▶ **Required work**:
Below are the records; output them exactly from the first line through the line with "niobium zirconium chromium", stopping there.

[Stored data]

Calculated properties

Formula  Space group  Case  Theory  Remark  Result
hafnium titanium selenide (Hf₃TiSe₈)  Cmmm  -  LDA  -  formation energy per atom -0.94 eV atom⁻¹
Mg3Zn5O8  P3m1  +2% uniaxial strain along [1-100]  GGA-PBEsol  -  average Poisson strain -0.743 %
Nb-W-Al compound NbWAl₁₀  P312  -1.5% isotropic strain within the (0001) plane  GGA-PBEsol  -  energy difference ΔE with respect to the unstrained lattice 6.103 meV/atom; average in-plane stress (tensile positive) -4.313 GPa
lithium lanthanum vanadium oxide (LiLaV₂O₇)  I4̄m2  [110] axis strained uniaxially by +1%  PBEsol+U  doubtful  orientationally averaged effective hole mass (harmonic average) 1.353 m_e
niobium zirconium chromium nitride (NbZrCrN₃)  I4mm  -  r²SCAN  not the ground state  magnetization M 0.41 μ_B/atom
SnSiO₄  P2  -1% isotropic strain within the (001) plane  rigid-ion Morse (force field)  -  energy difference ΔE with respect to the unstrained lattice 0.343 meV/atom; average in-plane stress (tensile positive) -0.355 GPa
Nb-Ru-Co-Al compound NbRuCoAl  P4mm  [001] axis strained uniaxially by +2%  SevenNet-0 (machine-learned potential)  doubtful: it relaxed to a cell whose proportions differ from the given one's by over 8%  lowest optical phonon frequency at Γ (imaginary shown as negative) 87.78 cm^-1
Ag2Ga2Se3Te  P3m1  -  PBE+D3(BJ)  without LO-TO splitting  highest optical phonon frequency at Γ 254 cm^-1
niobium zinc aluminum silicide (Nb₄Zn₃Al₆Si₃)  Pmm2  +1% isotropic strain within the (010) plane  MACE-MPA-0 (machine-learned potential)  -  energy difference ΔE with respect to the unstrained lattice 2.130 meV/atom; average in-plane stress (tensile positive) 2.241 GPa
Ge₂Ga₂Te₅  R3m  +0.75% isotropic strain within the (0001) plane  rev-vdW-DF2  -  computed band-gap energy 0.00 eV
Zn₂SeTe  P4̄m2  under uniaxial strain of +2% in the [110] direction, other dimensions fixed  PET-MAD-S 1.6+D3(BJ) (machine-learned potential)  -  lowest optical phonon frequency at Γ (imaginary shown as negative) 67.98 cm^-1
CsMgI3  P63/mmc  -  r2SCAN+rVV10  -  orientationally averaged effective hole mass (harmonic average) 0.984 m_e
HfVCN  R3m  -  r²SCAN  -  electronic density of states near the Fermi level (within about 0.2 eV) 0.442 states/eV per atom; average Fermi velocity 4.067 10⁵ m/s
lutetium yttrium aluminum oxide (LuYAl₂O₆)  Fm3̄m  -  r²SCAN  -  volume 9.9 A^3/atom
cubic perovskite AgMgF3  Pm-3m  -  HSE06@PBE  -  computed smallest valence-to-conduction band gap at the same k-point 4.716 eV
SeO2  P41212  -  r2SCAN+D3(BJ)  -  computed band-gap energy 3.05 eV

▶ **Exercise solution**:
Calculated properties

Formula  Space group  Case  Theory  Remark  Result
hafnium titanium selenide (Hf₃TiSe₈)  Cmmm  -  LDA  -  formation energy per atom -0.94 eV atom⁻¹
Mg3Zn5O8  P3m1  +2% uniaxial strain along [1-100]  GGA-PBEsol  -  average Poisson strain -0.743 %
Nb-W-Al compound NbWAl₁₀  P312  -1.5% isotropic strain within the (0001) plane  GGA-PBEsol  -  energy difference ΔE with respect to the unstrained lattice 6.103 meV/atom; average in-plane stress (tensile positive) -4.313 GPa
lithium lanthanum vanadium oxide (LiLaV₂O₇)  I4̄m2  [110] axis strained uniaxially by +1%  PBEsol+U  doubtful  orientationally averaged effective hole mass (harmonic average) 1.353 m_e
niobium zirconium chromium nitride (NbZrCrN₃)  I4mm  -  r²SCAN  not the ground state  magnetization M 0.41 μ_B/atom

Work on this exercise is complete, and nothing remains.